Aim of the exercise: From the listing below, pull out all lines with "electron" in them.

Available data:
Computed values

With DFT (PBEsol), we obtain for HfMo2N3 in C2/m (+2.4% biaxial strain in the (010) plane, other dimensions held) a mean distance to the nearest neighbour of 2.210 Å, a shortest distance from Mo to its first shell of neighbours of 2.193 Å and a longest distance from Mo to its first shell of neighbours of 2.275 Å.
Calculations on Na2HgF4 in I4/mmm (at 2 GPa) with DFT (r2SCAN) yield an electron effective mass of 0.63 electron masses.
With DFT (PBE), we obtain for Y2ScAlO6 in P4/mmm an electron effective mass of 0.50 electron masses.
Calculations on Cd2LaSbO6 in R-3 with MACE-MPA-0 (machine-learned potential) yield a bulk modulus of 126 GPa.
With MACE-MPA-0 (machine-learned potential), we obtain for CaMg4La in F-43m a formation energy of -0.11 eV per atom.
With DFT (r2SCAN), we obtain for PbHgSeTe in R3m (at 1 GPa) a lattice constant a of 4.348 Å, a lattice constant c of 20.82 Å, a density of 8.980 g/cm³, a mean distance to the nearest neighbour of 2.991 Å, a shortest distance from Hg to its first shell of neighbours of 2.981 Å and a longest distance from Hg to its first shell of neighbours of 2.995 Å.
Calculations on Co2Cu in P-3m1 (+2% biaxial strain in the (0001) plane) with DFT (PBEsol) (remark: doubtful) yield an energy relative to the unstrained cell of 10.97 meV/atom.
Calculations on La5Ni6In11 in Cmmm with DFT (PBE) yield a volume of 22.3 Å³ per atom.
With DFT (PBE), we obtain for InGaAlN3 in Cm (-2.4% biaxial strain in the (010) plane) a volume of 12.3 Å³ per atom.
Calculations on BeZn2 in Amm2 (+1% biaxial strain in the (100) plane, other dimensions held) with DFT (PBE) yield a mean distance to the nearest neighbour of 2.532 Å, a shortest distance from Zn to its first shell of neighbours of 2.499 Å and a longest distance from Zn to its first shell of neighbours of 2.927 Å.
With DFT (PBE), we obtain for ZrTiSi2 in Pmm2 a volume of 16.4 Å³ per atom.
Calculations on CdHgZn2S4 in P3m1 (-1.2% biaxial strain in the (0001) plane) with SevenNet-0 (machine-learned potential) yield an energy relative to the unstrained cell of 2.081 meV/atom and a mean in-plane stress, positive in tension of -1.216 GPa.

Expected answer:
Calculations on Na2HgF4 in I4/mmm (at 2 GPa) with DFT (r2SCAN) yield an electron effective mass of 0.63 electron masses.
With DFT (PBE), we obtain for Y2ScAlO6 in P4/mmm an electron effective mass of 0.50 electron masses.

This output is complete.